• [What you will do]: Whenever a line in the entries below contains "wurtzite", copy that line.

+++

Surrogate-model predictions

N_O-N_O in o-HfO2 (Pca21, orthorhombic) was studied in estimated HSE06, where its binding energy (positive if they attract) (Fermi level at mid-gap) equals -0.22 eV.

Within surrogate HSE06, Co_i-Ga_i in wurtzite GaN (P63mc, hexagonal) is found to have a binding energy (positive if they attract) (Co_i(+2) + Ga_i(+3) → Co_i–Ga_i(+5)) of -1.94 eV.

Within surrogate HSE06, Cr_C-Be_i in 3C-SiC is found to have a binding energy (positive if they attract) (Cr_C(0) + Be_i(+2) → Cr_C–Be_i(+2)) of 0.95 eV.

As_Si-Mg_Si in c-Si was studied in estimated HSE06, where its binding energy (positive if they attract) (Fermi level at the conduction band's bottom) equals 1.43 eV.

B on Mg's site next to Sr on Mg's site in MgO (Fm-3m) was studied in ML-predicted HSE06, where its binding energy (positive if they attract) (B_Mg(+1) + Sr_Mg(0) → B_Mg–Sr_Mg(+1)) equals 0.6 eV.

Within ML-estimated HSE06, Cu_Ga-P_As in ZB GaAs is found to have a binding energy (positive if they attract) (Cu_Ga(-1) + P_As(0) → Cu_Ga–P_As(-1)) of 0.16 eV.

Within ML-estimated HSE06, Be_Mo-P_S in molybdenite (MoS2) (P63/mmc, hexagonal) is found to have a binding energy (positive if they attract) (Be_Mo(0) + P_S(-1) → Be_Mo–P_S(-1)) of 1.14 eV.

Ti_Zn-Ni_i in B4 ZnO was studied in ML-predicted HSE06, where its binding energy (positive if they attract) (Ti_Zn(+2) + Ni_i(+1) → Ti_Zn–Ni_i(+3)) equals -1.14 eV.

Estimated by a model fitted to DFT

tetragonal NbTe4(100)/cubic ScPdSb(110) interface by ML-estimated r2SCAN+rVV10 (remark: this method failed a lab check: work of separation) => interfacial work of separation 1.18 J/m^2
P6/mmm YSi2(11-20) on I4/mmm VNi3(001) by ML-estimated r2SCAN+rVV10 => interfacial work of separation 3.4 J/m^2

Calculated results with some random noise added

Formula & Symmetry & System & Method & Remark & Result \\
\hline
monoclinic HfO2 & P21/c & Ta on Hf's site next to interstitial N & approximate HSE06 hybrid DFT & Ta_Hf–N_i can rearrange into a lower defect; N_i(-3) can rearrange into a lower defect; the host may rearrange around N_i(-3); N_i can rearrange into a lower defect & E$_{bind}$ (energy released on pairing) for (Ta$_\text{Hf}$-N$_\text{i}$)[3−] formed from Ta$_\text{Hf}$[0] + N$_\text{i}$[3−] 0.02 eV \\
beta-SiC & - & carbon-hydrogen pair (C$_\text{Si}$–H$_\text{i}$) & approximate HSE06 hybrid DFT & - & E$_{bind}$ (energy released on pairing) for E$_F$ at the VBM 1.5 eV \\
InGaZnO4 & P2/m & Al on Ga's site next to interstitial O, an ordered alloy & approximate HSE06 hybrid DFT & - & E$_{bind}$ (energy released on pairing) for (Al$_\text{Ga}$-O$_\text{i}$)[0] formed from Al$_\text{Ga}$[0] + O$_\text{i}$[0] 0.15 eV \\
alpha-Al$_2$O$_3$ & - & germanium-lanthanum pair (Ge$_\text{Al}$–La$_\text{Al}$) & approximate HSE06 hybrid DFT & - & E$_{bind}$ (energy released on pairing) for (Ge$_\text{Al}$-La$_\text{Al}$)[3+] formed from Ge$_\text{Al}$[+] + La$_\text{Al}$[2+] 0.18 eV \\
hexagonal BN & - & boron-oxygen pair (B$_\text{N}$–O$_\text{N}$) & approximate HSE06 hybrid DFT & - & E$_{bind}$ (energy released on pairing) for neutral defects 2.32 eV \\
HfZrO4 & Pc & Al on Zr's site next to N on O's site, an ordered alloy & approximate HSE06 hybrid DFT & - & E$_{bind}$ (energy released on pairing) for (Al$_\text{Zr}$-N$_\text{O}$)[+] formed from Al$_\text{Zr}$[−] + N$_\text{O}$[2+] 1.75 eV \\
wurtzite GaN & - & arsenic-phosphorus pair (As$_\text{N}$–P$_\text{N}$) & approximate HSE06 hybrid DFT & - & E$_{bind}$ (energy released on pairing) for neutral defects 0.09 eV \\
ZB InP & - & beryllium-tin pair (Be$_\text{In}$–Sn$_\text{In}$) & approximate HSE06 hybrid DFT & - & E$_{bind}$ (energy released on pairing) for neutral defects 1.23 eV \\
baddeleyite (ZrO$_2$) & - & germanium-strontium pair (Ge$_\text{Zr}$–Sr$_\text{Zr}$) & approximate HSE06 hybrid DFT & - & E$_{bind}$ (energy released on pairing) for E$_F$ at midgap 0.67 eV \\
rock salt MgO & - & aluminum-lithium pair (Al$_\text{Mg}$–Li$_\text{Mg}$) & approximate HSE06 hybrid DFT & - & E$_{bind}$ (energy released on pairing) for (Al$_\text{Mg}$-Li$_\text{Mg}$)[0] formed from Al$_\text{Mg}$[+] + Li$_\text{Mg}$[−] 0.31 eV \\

+++

• [Answer below]:
Within surrogate HSE06, Co_i-Ga_i in wurtzite GaN (P63mc, hexagonal) is found to have a binding energy (positive if they attract) (Co_i(+2) + Ga_i(+3) → Co_i–Ga_i(+5)) of -1.94 eV.
wurtzite GaN & - & arsenic-phosphorus pair (As$_\text{N}$–P$_\text{N}$) & approximate HSE06 hybrid DFT & - & E$_{bind}$ (energy released on pairing) for neutral defects 0.09 eV \\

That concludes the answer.